▶ DIRECTIONS FOR THIS TASK:
Print every line exactly as it appears in the material below.

▶ DATASET CONTENT:
# Machine-learning estimates for known or invented materials (not calculations)

[an ML model of a dielectric-dependent hybrid with spin–orbit coupling] lanthanum gallate/K0.5Ag0.5Ta0.5Nb0.5O3 heterostructure, (001) orientation, at the in-plane lattice constant of SrTiO3 (remark: this method failed a lab check): conduction-band offset (second layer minus the first layer) = -2.4 eV
[an ML model of a dielectric-dependent hybrid with spin–orbit coupling] PbGeO3/LaInS3 on Ba0.5Pb0.5TiO3(001) (remark: this method failed a lab check): conduction-band offset (second layer minus the first layer) = 2.6 eV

▶ PROBLEM SOLUTION:
# Machine-learning estimates for known or invented materials (not calculations)

[an ML model of a dielectric-dependent hybrid with spin–orbit coupling] lanthanum gallate/K0.5Ag0.5Ta0.5Nb0.5O3 heterostructure, (001) orientation, at the in-plane lattice constant of SrTiO3 (remark: this method failed a lab check): conduction-band offset (second layer minus the first layer) = -2.4 eV
[an ML model of a dielectric-dependent hybrid with spin–orbit coupling] PbGeO3/LaInS3 on Ba0.5Pb0.5TiO3(001) (remark: this method failed a lab check): conduction-band offset (second layer minus the first layer) = 2.6 eV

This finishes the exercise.